_Exercise objective:_
The following data has a line with "r2SCAN gives Sr3MoN4" and a line with "r2SCAN+rVV10 predicts that CuAlTe2". Write out exactly those lines and all the lines between them.

_Data:_
● ● ●

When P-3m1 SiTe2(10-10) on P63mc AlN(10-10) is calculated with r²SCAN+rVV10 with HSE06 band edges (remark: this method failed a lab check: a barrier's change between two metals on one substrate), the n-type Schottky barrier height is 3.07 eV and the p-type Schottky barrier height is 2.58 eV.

● ● ●

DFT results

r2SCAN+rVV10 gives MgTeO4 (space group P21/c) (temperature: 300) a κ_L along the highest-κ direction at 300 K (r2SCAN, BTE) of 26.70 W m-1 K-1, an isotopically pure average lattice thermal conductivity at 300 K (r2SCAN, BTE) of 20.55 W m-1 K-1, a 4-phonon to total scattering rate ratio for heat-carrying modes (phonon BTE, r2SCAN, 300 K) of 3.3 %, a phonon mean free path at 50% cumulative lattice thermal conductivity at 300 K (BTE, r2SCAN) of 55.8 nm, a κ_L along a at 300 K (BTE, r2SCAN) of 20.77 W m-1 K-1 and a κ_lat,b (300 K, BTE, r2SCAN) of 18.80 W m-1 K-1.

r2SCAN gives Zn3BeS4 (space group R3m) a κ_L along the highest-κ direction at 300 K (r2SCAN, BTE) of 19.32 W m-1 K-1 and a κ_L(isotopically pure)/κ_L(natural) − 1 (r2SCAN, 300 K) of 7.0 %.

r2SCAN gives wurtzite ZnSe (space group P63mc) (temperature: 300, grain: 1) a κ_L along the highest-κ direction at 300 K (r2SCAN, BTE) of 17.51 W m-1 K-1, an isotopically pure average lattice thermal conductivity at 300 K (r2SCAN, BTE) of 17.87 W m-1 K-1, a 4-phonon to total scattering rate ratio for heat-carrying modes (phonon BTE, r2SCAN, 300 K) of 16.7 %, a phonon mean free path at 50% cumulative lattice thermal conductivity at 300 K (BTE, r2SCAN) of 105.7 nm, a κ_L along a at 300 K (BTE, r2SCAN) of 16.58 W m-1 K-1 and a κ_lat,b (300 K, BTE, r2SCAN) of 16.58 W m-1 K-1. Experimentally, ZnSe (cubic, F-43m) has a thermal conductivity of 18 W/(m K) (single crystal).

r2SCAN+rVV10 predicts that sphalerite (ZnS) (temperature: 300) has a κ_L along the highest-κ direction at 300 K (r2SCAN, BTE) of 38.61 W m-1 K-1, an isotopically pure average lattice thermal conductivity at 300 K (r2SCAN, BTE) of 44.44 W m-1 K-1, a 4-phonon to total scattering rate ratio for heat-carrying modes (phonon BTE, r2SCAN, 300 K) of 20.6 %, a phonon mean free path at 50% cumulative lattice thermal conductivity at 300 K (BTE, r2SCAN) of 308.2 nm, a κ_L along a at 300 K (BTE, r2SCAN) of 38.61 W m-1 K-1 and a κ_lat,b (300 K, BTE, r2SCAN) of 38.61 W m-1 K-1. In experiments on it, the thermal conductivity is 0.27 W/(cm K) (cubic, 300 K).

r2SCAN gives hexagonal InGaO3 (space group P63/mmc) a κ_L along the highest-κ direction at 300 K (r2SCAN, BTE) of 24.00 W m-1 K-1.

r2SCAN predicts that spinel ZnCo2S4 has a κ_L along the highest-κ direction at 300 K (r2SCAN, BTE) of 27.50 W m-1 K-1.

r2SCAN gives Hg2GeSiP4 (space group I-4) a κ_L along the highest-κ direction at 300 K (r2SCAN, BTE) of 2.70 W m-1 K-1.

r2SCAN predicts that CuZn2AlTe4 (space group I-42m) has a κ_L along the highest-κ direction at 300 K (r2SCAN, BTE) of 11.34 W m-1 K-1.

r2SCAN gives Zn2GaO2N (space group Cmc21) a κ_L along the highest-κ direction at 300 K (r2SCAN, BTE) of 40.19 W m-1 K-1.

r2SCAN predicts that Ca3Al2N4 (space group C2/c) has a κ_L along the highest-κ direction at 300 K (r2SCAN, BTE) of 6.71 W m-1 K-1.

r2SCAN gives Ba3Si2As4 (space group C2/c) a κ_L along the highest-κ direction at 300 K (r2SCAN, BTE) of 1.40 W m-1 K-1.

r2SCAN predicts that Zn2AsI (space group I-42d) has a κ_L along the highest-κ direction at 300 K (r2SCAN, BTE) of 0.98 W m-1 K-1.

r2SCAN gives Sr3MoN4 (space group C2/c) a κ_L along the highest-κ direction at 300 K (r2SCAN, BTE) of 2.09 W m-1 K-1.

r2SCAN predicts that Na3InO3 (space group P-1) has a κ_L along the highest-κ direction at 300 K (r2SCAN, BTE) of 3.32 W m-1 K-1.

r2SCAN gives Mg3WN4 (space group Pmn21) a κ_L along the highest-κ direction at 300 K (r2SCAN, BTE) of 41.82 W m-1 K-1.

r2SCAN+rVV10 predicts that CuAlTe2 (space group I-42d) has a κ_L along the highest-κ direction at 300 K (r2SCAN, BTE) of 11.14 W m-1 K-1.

● ● ●

_Response for this exercise:_
r2SCAN gives Sr3MoN4 (space group C2/c) a κ_L along the highest-κ direction at 300 K (r2SCAN, BTE) of 2.09 W m-1 K-1.

r2SCAN predicts that Na3InO3 (space group P-1) has a κ_L along the highest-κ direction at 300 K (r2SCAN, BTE) of 3.32 W m-1 K-1.

r2SCAN gives Mg3WN4 (space group Pmn21) a κ_L along the highest-κ direction at 300 K (r2SCAN, BTE) of 41.82 W m-1 K-1.

r2SCAN+rVV10 predicts that CuAlTe2 (space group I-42d) has a κ_L along the highest-κ direction at 300 K (r2SCAN, BTE) of 11.14 W m-1 K-1.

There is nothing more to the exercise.